Only the lines from the one containing "yttrium nitride (100)" through the last line below should be written out, exactly and with both ends kept.

(Records contained in a dataset)
++++

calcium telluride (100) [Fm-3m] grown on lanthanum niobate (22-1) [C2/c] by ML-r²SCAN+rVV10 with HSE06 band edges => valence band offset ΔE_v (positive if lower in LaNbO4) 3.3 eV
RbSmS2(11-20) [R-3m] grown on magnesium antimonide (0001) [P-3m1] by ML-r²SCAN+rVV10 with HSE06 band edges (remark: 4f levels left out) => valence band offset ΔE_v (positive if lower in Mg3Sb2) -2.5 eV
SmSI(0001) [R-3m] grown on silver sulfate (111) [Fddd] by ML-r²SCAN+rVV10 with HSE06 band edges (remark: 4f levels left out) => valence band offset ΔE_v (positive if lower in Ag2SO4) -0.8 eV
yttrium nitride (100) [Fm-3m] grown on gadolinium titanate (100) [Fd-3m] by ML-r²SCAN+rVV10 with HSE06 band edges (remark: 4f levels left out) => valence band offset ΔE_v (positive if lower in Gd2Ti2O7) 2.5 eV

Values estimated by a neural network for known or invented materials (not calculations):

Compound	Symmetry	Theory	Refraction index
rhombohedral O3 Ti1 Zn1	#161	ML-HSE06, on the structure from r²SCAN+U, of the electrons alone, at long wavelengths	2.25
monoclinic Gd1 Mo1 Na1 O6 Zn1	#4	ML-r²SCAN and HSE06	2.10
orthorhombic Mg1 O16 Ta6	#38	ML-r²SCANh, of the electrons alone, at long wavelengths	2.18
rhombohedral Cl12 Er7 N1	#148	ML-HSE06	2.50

++++

## Finished task
yttrium nitride (100) [Fm-3m] grown on gadolinium titanate (100) [Fd-3m] by ML-r²SCAN+rVV10 with HSE06 band edges (remark: 4f levels left out) => valence band offset ΔE_v (positive if lower in Gd2Ti2O7) 2.5 eV

Values estimated by a neural network for known or invented materials (not calculations):

Compound	Symmetry	Theory	Refraction index
rhombohedral O3 Ti1 Zn1	#161	ML-HSE06, on the structure from r²SCAN+U, of the electrons alone, at long wavelengths	2.25
monoclinic Gd1 Mo1 Na1 O6 Zn1	#4	ML-r²SCAN and HSE06	2.10
orthorhombic Mg1 O16 Ta6	#38	ML-r²SCANh, of the electrons alone, at long wavelengths	2.18
rhombohedral Cl12 Er7 N1	#148	ML-HSE06	2.50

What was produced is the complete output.